→ **Task item**
Two lines mark the range in the entries below: the one holding "Au 2.073 3.867 14.578" and the one holding "Te 6.219 15.057 16.653". Set down those two and all lines between them, exactly.

(Stored data entries)
**********

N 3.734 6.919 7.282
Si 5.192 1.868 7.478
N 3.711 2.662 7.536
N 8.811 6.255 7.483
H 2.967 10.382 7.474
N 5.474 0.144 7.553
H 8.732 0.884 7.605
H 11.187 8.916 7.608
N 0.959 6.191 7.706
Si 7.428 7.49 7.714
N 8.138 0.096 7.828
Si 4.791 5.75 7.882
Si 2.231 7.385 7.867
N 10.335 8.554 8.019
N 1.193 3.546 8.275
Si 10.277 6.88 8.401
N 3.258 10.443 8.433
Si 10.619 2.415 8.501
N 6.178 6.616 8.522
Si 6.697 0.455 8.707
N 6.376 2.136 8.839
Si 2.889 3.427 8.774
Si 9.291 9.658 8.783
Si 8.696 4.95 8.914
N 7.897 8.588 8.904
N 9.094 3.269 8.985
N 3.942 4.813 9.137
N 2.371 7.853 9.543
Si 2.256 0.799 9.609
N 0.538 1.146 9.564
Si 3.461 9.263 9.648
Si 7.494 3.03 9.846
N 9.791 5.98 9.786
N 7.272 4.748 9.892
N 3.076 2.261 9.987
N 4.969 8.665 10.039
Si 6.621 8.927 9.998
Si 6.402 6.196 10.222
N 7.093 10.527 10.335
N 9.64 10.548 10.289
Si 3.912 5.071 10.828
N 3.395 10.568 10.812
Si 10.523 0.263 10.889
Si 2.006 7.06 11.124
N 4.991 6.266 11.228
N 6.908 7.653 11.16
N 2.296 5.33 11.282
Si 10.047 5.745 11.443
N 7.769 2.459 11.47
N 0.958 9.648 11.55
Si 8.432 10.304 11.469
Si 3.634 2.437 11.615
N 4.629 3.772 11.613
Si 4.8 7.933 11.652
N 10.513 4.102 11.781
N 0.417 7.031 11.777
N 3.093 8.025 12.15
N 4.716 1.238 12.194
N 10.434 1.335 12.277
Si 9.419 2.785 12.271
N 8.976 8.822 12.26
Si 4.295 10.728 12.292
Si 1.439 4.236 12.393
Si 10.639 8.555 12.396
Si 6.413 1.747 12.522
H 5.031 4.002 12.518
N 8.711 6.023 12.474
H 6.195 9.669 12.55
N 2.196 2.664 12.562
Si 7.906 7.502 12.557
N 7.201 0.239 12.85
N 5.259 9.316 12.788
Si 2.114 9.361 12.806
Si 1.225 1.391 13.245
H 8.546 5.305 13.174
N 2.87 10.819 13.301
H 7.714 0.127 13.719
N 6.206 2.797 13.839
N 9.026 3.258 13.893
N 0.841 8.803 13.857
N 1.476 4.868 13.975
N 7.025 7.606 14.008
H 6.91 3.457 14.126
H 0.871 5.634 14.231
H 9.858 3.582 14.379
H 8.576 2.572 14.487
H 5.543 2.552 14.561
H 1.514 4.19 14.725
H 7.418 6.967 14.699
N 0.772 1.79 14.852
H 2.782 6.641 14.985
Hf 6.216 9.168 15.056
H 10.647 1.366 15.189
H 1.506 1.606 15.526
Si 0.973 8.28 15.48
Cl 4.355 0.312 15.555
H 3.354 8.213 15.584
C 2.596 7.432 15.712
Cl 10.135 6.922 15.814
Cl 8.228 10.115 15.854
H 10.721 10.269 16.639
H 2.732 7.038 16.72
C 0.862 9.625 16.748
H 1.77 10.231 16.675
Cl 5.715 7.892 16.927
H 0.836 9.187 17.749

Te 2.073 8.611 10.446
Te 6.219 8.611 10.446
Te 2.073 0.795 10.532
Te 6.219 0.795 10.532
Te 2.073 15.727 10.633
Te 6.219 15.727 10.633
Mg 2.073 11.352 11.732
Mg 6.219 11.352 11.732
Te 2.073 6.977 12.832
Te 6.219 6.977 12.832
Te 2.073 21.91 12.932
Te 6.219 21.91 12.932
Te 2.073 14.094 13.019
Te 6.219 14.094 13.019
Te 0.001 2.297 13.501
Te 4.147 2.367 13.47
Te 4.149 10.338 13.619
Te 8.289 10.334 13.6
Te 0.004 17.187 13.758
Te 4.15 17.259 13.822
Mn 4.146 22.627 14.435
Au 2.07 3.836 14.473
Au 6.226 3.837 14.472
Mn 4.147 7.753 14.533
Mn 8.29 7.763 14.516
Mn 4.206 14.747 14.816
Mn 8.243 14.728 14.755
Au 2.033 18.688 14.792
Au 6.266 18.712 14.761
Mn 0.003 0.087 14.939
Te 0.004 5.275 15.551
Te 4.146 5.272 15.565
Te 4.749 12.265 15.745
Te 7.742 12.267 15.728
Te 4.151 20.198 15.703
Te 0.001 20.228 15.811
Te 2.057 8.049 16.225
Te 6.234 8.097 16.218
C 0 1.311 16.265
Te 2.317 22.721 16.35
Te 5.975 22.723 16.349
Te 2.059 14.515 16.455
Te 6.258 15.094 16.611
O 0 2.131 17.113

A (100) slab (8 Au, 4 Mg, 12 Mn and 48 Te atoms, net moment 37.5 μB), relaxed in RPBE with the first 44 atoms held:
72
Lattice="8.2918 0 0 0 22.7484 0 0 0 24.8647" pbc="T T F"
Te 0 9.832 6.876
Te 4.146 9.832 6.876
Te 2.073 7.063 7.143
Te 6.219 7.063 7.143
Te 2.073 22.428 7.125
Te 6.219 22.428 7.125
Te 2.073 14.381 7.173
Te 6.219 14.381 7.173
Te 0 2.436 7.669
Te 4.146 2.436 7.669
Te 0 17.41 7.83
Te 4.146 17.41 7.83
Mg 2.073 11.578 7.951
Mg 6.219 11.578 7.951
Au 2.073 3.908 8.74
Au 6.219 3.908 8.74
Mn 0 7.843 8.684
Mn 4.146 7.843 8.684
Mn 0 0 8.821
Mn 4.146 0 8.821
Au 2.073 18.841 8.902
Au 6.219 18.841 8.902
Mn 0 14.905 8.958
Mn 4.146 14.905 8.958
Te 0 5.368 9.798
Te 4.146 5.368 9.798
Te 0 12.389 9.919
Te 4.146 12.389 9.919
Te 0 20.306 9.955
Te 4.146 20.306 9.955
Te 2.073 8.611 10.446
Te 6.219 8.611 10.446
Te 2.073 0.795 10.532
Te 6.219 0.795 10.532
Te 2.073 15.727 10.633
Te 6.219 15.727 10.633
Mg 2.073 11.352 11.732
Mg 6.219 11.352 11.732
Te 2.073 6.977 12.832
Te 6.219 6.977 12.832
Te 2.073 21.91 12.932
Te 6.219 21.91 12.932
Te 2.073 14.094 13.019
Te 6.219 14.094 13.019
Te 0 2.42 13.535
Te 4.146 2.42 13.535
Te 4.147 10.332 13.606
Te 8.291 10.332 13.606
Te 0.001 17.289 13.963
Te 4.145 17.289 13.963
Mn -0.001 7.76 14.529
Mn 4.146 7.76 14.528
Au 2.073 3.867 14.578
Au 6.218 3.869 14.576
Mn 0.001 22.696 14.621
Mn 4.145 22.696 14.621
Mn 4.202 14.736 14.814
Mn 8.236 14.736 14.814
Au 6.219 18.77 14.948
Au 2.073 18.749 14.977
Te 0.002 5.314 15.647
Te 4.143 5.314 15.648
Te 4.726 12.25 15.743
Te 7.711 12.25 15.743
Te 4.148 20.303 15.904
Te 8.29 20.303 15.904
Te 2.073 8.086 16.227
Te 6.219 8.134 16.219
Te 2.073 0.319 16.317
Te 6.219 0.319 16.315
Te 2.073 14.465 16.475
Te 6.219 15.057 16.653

**********

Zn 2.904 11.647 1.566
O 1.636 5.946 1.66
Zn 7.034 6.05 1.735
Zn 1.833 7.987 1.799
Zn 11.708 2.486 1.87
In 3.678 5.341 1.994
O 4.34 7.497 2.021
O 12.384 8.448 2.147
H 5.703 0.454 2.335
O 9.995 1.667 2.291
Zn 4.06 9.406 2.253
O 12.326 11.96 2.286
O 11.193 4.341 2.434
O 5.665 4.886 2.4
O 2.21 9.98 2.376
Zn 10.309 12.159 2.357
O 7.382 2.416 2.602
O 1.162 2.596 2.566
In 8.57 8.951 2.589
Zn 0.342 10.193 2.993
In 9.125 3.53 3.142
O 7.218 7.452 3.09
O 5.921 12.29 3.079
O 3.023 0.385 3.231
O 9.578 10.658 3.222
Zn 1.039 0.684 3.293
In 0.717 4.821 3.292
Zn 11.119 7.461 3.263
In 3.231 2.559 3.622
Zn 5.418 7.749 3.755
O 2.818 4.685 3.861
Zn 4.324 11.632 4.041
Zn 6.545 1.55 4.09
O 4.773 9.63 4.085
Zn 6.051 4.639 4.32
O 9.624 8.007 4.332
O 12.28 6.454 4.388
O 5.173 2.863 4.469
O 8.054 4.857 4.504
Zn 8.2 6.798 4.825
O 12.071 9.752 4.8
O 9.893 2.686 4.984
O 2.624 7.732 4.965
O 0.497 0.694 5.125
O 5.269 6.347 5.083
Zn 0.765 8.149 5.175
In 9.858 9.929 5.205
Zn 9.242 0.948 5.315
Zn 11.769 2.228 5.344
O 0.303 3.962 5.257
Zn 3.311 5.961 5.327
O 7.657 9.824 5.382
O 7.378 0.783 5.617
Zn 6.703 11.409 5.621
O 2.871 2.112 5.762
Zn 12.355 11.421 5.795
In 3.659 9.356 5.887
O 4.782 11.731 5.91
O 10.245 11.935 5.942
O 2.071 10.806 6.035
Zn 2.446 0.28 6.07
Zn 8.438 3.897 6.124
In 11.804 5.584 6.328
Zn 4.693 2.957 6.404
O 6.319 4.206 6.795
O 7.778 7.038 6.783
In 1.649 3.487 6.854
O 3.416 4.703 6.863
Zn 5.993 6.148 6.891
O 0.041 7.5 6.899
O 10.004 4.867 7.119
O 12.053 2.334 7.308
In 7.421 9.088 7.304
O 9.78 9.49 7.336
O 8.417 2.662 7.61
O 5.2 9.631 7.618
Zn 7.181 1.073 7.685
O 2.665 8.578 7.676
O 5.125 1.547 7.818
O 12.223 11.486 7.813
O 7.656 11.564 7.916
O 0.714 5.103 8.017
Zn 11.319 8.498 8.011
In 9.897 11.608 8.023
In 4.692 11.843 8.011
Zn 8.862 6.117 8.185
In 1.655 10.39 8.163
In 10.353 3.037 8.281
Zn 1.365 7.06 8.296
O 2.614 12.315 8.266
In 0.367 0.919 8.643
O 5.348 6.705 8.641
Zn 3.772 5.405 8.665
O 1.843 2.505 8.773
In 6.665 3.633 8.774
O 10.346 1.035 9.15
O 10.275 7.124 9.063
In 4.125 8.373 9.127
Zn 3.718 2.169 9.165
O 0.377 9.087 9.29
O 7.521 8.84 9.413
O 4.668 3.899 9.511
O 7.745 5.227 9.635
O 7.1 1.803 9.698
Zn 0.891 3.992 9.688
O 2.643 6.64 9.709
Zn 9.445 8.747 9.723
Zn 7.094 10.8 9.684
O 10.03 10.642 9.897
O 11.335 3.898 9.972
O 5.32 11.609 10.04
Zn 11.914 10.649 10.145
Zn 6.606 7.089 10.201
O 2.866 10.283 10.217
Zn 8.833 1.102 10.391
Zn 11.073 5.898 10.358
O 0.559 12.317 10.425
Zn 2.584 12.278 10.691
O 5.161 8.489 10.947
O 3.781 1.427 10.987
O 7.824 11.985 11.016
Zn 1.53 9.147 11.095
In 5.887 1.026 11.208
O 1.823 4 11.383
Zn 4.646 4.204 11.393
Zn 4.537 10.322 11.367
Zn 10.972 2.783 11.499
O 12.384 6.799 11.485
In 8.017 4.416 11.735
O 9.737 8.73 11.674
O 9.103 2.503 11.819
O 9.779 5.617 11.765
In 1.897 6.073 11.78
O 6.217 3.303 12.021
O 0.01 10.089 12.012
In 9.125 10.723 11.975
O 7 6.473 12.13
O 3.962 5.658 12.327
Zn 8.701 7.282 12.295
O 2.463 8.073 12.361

**********

→ **Result**
Au 2.073 3.867 14.578
Au 6.218 3.869 14.576
Mn 0.001 22.696 14.621
Mn 4.145 22.696 14.621
Mn 4.202 14.736 14.814
Mn 8.236 14.736 14.814
Au 6.219 18.77 14.948
Au 2.073 18.749 14.977
Te 0.002 5.314 15.647
Te 4.143 5.314 15.648
Te 4.726 12.25 15.743
Te 7.711 12.25 15.743
Te 4.148 20.303 15.904
Te 8.29 20.303 15.904
Te 2.073 8.086 16.227
Te 6.219 8.134 16.219
Te 2.073 0.319 16.317
Te 6.219 0.319 16.315
Te 2.073 14.465 16.475
Te 6.219 15.057 16.653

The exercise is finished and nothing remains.